WHAT YOU HAVE TO DO: Scan the entries for the word "hexagonal" and report how many lines contain it, as a number with no other words.

*** Opening ENTRIES SUPPLIED ***

Machine-learning estimates, not calculations

crystal & theory & remark & work of separation (WoS) [J/m^2] \\
\hline
film of cubic Pd$_{16}$S$_7$(110) on orthorhombic Ni$_2$Si(100) & ML-predicted r2SCAN+rVV10 & - & 3.48 \\
film of cubic TbMg(110) on monoclinic LuNbO$_4$(010) & ML-predicted r2SCAN+rVV10 & this method failed a lab check: work of separation & 1.44 \\
film of orthorhombic YGe$_3$(001) on hexagonal MoC(10$\bar{1}$0) & ML-predicted r2SCAN+rVV10 & - & 2.77 \\
film of rhombohedral CdCN$_2$(11$\bar{2}$0) on cubic CsPbCl$_3$(110) & ML-predicted r2SCAN+rVV10 & - & 0.41 \\
film of trigonal ZrTe$_2$(0001) on hexagonal GaN(10$\bar{1}$0) & ML-predicted r2SCAN+rVV10 & this method failed a lab check: work of separation & 0.43 \\
I4/mcm Cr5B3(112) on Fm-3m Ni(100) & ML-predicted r2SCAN+rVV10 & - & 4.71 \\
I4/mmm HfH2(101) on C2/c BiO2(100) & ML-predicted r2SCAN+rVV10 & this method failed a lab check: work of separation & 2.61 \\
film of tetragonal Ta$_2$Se(001) on rhombohedral PtTe(0001) & ML-predicted r2SCAN+rVV10 & - & 0.47 \\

*** Closing ENTRIES SUPPLIED ***

RESPONSE AREA: 2